◆ TO DO:
In the data below, find the line containing "Sm1.98Bi0.02Ir2O7: 199"; reproduce that line and all subsequent lines exactly, and nothing else.

◆ PROVIDED DATA:

▶

Estimates, from a fitted model

compound | ML-estimated bulk modulus [GPa]
V2Mo2O11: 42.2
Co10Fe2Y: 153
BLi5O4: 70
As2Te: 45.8
AlBH8Mg: 26.3
SrSb2O4: 30.8
Cs7Hg3Br13: 10.0
CaCl6Hf: 15.6
B2S4Zn: 90
CrNaO6Ru2: 177
La3Se: 47.0
Cr3BiO5: 140
MnO4Zr: 209
Sm1.98Bi0.02Ir2O7: 199
F15Fe3In2: 19.8
Cu4HfIr: 191
Y0.95Ho0.05C2: 100
BaO11Ta4: 173
V0.77Ti0.23: 145
LiO13Te6: 45.9
C2Pt: 183
Ba3CaMg2O12Te2: 126
Si0.5Ga0.5Cu: 113
Yb5Cr3: 35.1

◀

◆ RESPONSE:
Sm1.98Bi0.02Ir2O7: 199
F15Fe3In2: 19.8
Cu4HfIr: 191
Y0.95Ho0.05C2: 100
BaO11Ta4: 173
V0.77Ti0.23: 145
LiO13Te6: 45.9
C2Pt: 183
Ba3CaMg2O12Te2: 126
Si0.5Ga0.5Cu: 113
Yb5Cr3: 35.1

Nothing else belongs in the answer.